# PROMPT
Reproduce all entries precisely, down to the last character.

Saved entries
=== Section Start ===

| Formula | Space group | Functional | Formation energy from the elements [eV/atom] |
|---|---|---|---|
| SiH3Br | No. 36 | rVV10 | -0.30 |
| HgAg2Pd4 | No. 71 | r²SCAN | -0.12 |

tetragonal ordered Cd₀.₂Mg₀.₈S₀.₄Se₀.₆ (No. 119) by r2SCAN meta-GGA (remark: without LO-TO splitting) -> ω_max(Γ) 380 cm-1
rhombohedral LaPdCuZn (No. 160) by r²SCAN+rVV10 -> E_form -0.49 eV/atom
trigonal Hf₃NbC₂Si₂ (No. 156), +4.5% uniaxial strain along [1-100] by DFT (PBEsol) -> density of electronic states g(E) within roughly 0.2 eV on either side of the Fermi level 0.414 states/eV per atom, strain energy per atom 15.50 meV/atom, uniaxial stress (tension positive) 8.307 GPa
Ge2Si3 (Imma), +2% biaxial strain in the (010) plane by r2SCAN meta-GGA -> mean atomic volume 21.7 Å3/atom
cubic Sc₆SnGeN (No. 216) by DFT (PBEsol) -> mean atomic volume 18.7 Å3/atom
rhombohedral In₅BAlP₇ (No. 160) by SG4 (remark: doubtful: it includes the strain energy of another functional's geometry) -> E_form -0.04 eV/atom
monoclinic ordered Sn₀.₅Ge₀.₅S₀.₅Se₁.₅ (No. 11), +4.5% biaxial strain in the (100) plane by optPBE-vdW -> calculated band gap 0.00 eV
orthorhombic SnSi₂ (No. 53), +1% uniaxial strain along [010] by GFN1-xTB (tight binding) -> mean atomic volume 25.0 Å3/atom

=== Section End ===

# WRITTEN ANSWER
| Formula | Space group | Functional | Formation energy from the elements [eV/atom] |
|---|---|---|---|
| SiH3Br | No. 36 | rVV10 | -0.30 |
| HgAg2Pd4 | No. 71 | r²SCAN | -0.12 |

tetragonal ordered Cd₀.₂Mg₀.₈S₀.₄Se₀.₆ (No. 119) by r2SCAN meta-GGA (remark: without LO-TO splitting) -> ω_max(Γ) 380 cm-1
rhombohedral LaPdCuZn (No. 160) by r²SCAN+rVV10 -> E_form -0.49 eV/atom
trigonal Hf₃NbC₂Si₂ (No. 156), +4.5% uniaxial strain along [1-100] by DFT (PBEsol) -> density of electronic states g(E) within roughly 0.2 eV on either side of the Fermi level 0.414 states/eV per atom, strain energy per atom 15.50 meV/atom, uniaxial stress (tension positive) 8.307 GPa
Ge2Si3 (Imma), +2% biaxial strain in the (010) plane by r2SCAN meta-GGA -> mean atomic volume 21.7 Å3/atom
cubic Sc₆SnGeN (No. 216) by DFT (PBEsol) -> mean atomic volume 18.7 Å3/atom
rhombohedral In₅BAlP₇ (No. 160) by SG4 (remark: doubtful: it includes the strain energy of another functional's geometry) -> E_form -0.04 eV/atom
monoclinic ordered Sn₀.₅Ge₀.₅S₀.₅Se₁.₅ (No. 11), +4.5% biaxial strain in the (100) plane by optPBE-vdW -> calculated band gap 0.00 eV
orthorhombic SnSi₂ (No. 53), +1% uniaxial strain along [010] by GFN1-xTB (tight binding) -> mean atomic volume 25.0 Å3/atom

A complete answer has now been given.